→ Aim of the task
Every line with the string "monoclinic" should be copied from the data.

[[ Data under study, beginning ]]

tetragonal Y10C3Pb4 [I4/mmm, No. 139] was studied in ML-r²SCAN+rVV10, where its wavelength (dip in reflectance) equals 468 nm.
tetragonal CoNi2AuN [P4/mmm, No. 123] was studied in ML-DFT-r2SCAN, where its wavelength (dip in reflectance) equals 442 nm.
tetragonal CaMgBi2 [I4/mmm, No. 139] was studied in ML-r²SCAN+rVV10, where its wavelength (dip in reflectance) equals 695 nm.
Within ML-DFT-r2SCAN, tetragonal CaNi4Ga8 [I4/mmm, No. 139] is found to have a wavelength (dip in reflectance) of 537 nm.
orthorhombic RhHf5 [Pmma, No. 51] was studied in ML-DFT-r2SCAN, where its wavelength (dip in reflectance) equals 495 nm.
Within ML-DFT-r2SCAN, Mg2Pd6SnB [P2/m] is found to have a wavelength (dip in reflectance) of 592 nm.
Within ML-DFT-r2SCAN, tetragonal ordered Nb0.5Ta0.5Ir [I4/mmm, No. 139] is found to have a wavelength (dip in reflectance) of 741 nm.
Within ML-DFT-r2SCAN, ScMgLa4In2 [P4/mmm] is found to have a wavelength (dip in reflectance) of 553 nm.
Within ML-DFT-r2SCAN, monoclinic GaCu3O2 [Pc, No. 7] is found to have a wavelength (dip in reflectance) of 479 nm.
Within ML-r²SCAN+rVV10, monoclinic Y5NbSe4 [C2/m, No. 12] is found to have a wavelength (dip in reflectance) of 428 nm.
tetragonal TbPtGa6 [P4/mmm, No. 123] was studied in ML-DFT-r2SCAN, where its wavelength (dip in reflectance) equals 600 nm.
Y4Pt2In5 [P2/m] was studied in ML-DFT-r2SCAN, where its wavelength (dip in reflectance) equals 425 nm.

[[ Data under study, end ]]

→ Output of the task
Within ML-DFT-r2SCAN, monoclinic GaCu3O2 [Pc, No. 7] is found to have a wavelength (dip in reflectance) of 479 nm.
Within ML-r²SCAN+rVV10, monoclinic Y5NbSe4 [C2/m, No. 12] is found to have a wavelength (dip in reflectance) of 428 nm.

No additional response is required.